The answer must be the data, repeated exactly.
Input records Start Marker
Simulation summary

compound  symmetry  system  theory  remark  result
P_Se + V_Se pair on opposite faces of a free-standing 2H-WSe2 monolayer  -  -  rev-vdW-DF2  not checked against measurements  complex binding energy (neutral defects, energy cost of separating the pair) 0.11 eV
NiAl  Pm-3m, no. 221  Ni_Al–V_Al defect complex  RPBE  not checked against measurements; its lowest form is Ni vacancy plus 2 × Ni on Al's site  complex binding energy (Ni vacancy and 2 × Ni on Al's site, energy cost of separating the pair) 0.23 eV
C_S + V_S pair on opposite faces of a free-standing 2H-MoS2 monolayer  -  -  r2SCAN+rVV10  not checked against measurements  complex binding energy (neutral defects, energy cost of separating the pair) 1.29 eV
Al3Li  Pm-3m, no. 221  vacant Al site (Vac_Al)  RPBE  not checked against measurements; its lowest form is Li vacancy plus Li on Al's site  complex binding energy (Li vacancy and Li on Al's site, energy cost of separating the pair) -0.01 eV
neighbouring In_B + V_N pair in unsupported monolayer h-BN  -  -  rev-vdW-DF2  depends on the cell's size; not checked against measurements  complex binding energy (neutral defects, energy cost of separating the pair) 4.90 eV
vacancy of As beside a vacancy of As in free-standing monolayer arsenene (buckled honeycomb)  -  -  r2SCAN+rVV10  depends on the cell's size; not checked against measurements  complex binding energy (neutral defects, energy cost of separating the pair) 1.67 eV
double Se vacancy on adjacent sites of one atomic plane in an isolated puckered SnSe monolayer  -  -  rev-vdW-DF2  not checked against measurements  complex binding energy (neutral defects, energy cost of separating the pair) 0.10 eV
Re2Al  I4/mmm, no. 139  Re_Al–V_Al defect complex  r²SCAN  not checked against measurements; uses lower magnetic states in which it wasn't relaxed  complex binding energy (Al vacancy and Re on Al's site, energy cost of separating the pair) 0.24 eV
Au on Pt's site beside a vacancy of Se in free-standing monolayer 1T-PtSe2  -  -  rev-vdW-DF2  depends on the cell's size; not checked against measurements  complex binding energy (neutral defects, energy cost of separating the pair) 0.79 eV
OsAl  Pm-3m  Al on Os's site paired with one Os vacancy  r²SCAN  not checked against measurements; uses lower magnetic states in which it wasn't relaxed  complex binding energy (Os vacancy and Al on Os's site, energy cost of separating the pair) 0.21 eV
Zr4Al3  P6/mmm, no. 191  V_Zr–V_Al complex  r²SCAN  not checked against measurements; uses lower magnetic states in which it wasn't relaxed  complex binding energy (Al vacancy and Zr vacancy, energy cost of separating the pair) 0.24 eV
H-adatom-decorated Zr_W in isolated 1L 2H-WS2  -  -  r2SCAN+rVV10  the same atoms are lower as another defect; not checked against measurements  complex binding energy (neutral defects, energy cost of separating the pair) 1.57 eV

First-principles data

## Al2Ga6Te3Se3S2 [Pm]
PET-OMAD-S+D3(BJ) (machine-learned potential) results
volume per atom: 24 Å³ per atom

## Al8 Ba1 Ca1 [Cmmm], cesium on the barium site (CsBa), site fraction 1/4
WC results
average DOS within approximately ±0.4 eV of the Fermi level: 0.290 states/eV per atom

## A15 Nb3Ge [Pm-3n], W substituting for Nb, 1 in 24
r2SCAN+rVV10 results
energy of substitution: 0.4 eV

## GeSi2N4 [Imma], O substituting for N (next to 1 Ge and 3 Si), 1 in 16
DFT-PBEsol results
energy of substitution: -0.8 eV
Input records End Marker
__Solution to the exercise__
Simulation summary

compound  symmetry  system  theory  remark  result
P_Se + V_Se pair on opposite faces of a free-standing 2H-WSe2 monolayer  -  -  rev-vdW-DF2  not checked against measurements  complex binding energy (neutral defects, energy cost of separating the pair) 0.11 eV
NiAl  Pm-3m, no. 221  Ni_Al–V_Al defect complex  RPBE  not checked against measurements; its lowest form is Ni vacancy plus 2 × Ni on Al's site  complex binding energy (Ni vacancy and 2 × Ni on Al's site, energy cost of separating the pair) 0.23 eV
C_S + V_S pair on opposite faces of a free-standing 2H-MoS2 monolayer  -  -  r2SCAN+rVV10  not checked against measurements  complex binding energy (neutral defects, energy cost of separating the pair) 1.29 eV
Al3Li  Pm-3m, no. 221  vacant Al site (Vac_Al)  RPBE  not checked against measurements; its lowest form is Li vacancy plus Li on Al's site  complex binding energy (Li vacancy and Li on Al's site, energy cost of separating the pair) -0.01 eV
neighbouring In_B + V_N pair in unsupported monolayer h-BN  -  -  rev-vdW-DF2  depends on the cell's size; not checked against measurements  complex binding energy (neutral defects, energy cost of separating the pair) 4.90 eV
vacancy of As beside a vacancy of As in free-standing monolayer arsenene (buckled honeycomb)  -  -  r2SCAN+rVV10  depends on the cell's size; not checked against measurements  complex binding energy (neutral defects, energy cost of separating the pair) 1.67 eV
double Se vacancy on adjacent sites of one atomic plane in an isolated puckered SnSe monolayer  -  -  rev-vdW-DF2  not checked against measurements  complex binding energy (neutral defects, energy cost of separating the pair) 0.10 eV
Re2Al  I4/mmm, no. 139  Re_Al–V_Al defect complex  r²SCAN  not checked against measurements; uses lower magnetic states in which it wasn't relaxed  complex binding energy (Al vacancy and Re on Al's site, energy cost of separating the pair) 0.24 eV
Au on Pt's site beside a vacancy of Se in free-standing monolayer 1T-PtSe2  -  -  rev-vdW-DF2  depends on the cell's size; not checked against measurements  complex binding energy (neutral defects, energy cost of separating the pair) 0.79 eV
OsAl  Pm-3m  Al on Os's site paired with one Os vacancy  r²SCAN  not checked against measurements; uses lower magnetic states in which it wasn't relaxed  complex binding energy (Os vacancy and Al on Os's site, energy cost of separating the pair) 0.21 eV
Zr4Al3  P6/mmm, no. 191  V_Zr–V_Al complex  r²SCAN  not checked against measurements; uses lower magnetic states in which it wasn't relaxed  complex binding energy (Al vacancy and Zr vacancy, energy cost of separating the pair) 0.24 eV
H-adatom-decorated Zr_W in isolated 1L 2H-WS2  -  -  r2SCAN+rVV10  the same atoms are lower as another defect; not checked against measurements  complex binding energy (neutral defects, energy cost of separating the pair) 1.57 eV

First-principles data

## Al2Ga6Te3Se3S2 [Pm]
PET-OMAD-S+D3(BJ) (machine-learned potential) results
volume per atom: 24 Å³ per atom

## Al8 Ba1 Ca1 [Cmmm], cesium on the barium site (CsBa), site fraction 1/4
WC results
average DOS within approximately ±0.4 eV of the Fermi level: 0.290 states/eV per atom

## A15 Nb3Ge [Pm-3n], W substituting for Nb, 1 in 24
r2SCAN+rVV10 results
energy of substitution: 0.4 eV

## GeSi2N4 [Imma], O substituting for N (next to 1 Ge and 3 Si), 1 in 16
DFT-PBEsol results
energy of substitution: -0.8 eV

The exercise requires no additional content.